**WHAT YOU HAVE TO DO**
Restate word for word the lines in the listing below, starting at the line containing "Al 8.896 5.938 11.703" and ending at the line containing "C 9.115 6.154 17.393", both included; leave out the rest.

··· DATA FOR THE TASK

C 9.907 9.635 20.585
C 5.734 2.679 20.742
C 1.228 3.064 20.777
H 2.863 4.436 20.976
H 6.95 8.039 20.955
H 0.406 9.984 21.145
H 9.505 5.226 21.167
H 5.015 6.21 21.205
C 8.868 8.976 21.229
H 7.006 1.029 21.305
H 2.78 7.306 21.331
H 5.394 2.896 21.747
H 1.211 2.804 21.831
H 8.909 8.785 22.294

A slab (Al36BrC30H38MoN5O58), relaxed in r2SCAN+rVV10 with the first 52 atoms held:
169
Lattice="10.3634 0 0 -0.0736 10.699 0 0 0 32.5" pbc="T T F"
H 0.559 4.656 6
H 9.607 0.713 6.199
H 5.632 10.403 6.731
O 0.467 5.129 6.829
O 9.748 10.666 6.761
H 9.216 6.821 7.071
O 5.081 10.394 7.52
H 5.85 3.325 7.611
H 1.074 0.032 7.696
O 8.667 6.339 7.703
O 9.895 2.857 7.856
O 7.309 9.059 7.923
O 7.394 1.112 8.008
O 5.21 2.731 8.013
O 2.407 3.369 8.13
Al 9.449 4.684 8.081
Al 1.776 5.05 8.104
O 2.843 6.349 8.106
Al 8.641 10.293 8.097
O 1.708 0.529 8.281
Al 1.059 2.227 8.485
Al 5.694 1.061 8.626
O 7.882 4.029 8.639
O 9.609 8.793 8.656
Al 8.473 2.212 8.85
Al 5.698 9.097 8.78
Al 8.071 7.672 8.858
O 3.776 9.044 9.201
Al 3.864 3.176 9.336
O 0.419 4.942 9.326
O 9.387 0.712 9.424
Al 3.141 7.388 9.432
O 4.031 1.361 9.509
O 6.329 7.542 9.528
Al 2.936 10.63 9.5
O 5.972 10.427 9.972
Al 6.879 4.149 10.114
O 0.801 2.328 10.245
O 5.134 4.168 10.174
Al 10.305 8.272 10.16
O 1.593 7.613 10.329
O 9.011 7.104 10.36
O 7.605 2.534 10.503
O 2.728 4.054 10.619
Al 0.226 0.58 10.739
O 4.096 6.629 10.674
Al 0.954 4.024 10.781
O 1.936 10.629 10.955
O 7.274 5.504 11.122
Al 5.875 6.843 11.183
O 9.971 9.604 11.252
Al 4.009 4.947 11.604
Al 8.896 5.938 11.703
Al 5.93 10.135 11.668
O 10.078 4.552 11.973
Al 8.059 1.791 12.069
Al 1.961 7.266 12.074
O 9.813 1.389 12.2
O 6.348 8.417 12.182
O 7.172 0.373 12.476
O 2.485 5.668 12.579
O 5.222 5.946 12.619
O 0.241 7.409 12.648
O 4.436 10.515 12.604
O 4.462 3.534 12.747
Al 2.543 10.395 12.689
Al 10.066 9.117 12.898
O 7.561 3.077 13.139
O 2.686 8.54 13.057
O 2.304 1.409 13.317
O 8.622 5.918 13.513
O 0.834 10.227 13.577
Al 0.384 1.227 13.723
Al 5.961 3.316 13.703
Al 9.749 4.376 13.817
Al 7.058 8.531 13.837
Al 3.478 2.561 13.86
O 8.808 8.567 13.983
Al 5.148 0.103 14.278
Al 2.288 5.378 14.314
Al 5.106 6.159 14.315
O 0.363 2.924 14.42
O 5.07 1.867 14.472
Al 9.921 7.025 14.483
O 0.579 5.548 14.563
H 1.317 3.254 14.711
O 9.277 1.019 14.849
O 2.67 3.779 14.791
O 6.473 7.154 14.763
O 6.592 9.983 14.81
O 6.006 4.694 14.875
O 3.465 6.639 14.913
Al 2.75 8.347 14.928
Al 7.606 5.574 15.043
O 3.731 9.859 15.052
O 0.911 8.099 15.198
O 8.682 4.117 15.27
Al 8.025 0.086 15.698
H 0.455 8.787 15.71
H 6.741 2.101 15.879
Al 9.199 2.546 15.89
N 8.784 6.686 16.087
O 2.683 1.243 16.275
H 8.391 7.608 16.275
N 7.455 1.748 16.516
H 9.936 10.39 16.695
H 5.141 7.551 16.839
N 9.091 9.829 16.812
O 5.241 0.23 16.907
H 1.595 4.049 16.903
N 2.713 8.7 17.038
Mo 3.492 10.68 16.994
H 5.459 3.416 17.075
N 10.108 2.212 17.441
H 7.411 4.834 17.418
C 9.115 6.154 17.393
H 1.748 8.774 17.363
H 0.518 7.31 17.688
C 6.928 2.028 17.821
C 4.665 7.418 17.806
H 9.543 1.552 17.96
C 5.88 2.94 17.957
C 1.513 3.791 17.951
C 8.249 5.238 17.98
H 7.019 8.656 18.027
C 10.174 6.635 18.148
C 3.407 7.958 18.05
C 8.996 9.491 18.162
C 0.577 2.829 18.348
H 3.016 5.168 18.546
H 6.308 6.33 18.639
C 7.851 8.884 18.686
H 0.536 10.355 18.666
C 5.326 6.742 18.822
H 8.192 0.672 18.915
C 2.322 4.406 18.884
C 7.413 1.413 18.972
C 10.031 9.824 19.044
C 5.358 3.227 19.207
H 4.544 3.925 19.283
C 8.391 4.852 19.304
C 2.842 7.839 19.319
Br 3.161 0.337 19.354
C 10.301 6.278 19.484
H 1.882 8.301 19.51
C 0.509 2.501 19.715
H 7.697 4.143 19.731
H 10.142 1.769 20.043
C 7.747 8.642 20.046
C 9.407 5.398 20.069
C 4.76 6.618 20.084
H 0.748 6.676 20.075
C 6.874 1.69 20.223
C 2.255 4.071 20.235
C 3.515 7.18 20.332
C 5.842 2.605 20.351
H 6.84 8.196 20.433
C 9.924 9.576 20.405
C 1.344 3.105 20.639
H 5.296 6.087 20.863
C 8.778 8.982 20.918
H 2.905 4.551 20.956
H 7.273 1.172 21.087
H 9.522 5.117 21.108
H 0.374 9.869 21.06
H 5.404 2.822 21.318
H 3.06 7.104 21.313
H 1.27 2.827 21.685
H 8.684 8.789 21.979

······

**EXPECTED OUTPUT**
Al 8.896 5.938 11.703
Al 5.93 10.135 11.668
O 10.078 4.552 11.973
Al 8.059 1.791 12.069
Al 1.961 7.266 12.074
O 9.813 1.389 12.2
O 6.348 8.417 12.182
O 7.172 0.373 12.476
O 2.485 5.668 12.579
O 5.222 5.946 12.619
O 0.241 7.409 12.648
O 4.436 10.515 12.604
O 4.462 3.534 12.747
Al 2.543 10.395 12.689
Al 10.066 9.117 12.898
O 7.561 3.077 13.139
O 2.686 8.54 13.057
O 2.304 1.409 13.317
O 8.622 5.918 13.513
O 0.834 10.227 13.577
Al 0.384 1.227 13.723
Al 5.961 3.316 13.703
Al 9.749 4.376 13.817
Al 7.058 8.531 13.837
Al 3.478 2.561 13.86
O 8.808 8.567 13.983
Al 5.148 0.103 14.278
Al 2.288 5.378 14.314
Al 5.106 6.159 14.315
O 0.363 2.924 14.42
O 5.07 1.867 14.472
Al 9.921 7.025 14.483
O 0.579 5.548 14.563
H 1.317 3.254 14.711
O 9.277 1.019 14.849
O 2.67 3.779 14.791
O 6.473 7.154 14.763
O 6.592 9.983 14.81
O 6.006 4.694 14.875
O 3.465 6.639 14.913
Al 2.75 8.347 14.928
Al 7.606 5.574 15.043
O 3.731 9.859 15.052
O 0.911 8.099 15.198
O 8.682 4.117 15.27
Al 8.025 0.086 15.698
H 0.455 8.787 15.71
H 6.741 2.101 15.879
Al 9.199 2.546 15.89
N 8.784 6.686 16.087
O 2.683 1.243 16.275
H 8.391 7.608 16.275
N 7.455 1.748 16.516
H 9.936 10.39 16.695
H 5.141 7.551 16.839
N 9.091 9.829 16.812
O 5.241 0.23 16.907
H 1.595 4.049 16.903
N 2.713 8.7 17.038
Mo 3.492 10.68 16.994
H 5.459 3.416 17.075
N 10.108 2.212 17.441
H 7.411 4.834 17.418
C 9.115 6.154 17.393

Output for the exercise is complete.